### PROBLEM STATEMENT
Your answer must be an exact transcription of the lines from the line with "ML-r2SCAN | 48.9 |" through the final line of the data.

### EXERCISE INPUTS

| compound | space group | functional | αs (opaque sample) [%] |
|---|---|---|---|
| Ce1 Ge3 Ni1 | I4mm | ML-r2SCAN | 40.2 |
| Hf2Mn2Ga3Cu6 | R3 | ML-r2SCAN | 43.6 |
| Au2 Cu1 Zn6 | C2/m | ML-r2SCAN | 21.5 |
| Ag5 Au1 Ni6 | Cmmm | ML-r2SCAN | 33.0 |
| Ca2 Co1 | Fm-3m | ML-r2SCAN | 45.5 |
| Co1 Fe1 Nb1 Ru1 | F-43m | ML-r2SCAN | 41.9 |
| Bi2 Ca1 Zn1 | I4/mmm | ML-r2SCAN | 46.8 |
| Se8 Sn1 V4 | P6_422 | ML-r²SCAN+rVV10 | 64.2 |
| Ga2 In9 Pd3 Si8 Ti6 | C2/m | ML-r2SCAN | 40.3 |
| B2 Mn3 Pr1 | P6/mmm | ML-r2SCAN | 45.9 |
| Au1 Cu1 La1 | P-6m2 | ML-r2SCAN | 33.7 |
| Ce2 Mo1 N3 | Immm | ML-r2SCAN | 50.5 |
| Co2 Er1 Ge1 P1 | I4mm | ML-r2SCAN | 48.9 |
| Cu1 La1 Mg1 | P6_3/mmc | ML-r2SCAN | 35.2 |
| Cu2 Hf2 V1 | P4/mbm | ML-r2SCAN | 43.6 |
| Ni1 Si2 Ti2 | P4/mbm | ML-r2SCAN | 46.8 |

### TASK ANSWER
| Co2 Er1 Ge1 P1 | I4mm | ML-r2SCAN | 48.9 |
| Cu1 La1 Mg1 | P6_3/mmc | ML-r2SCAN | 35.2 |
| Cu2 Hf2 V1 | P4/mbm | ML-r2SCAN | 43.6 |
| Ni1 Si2 Ti2 | P4/mbm | ML-r2SCAN | 46.8 |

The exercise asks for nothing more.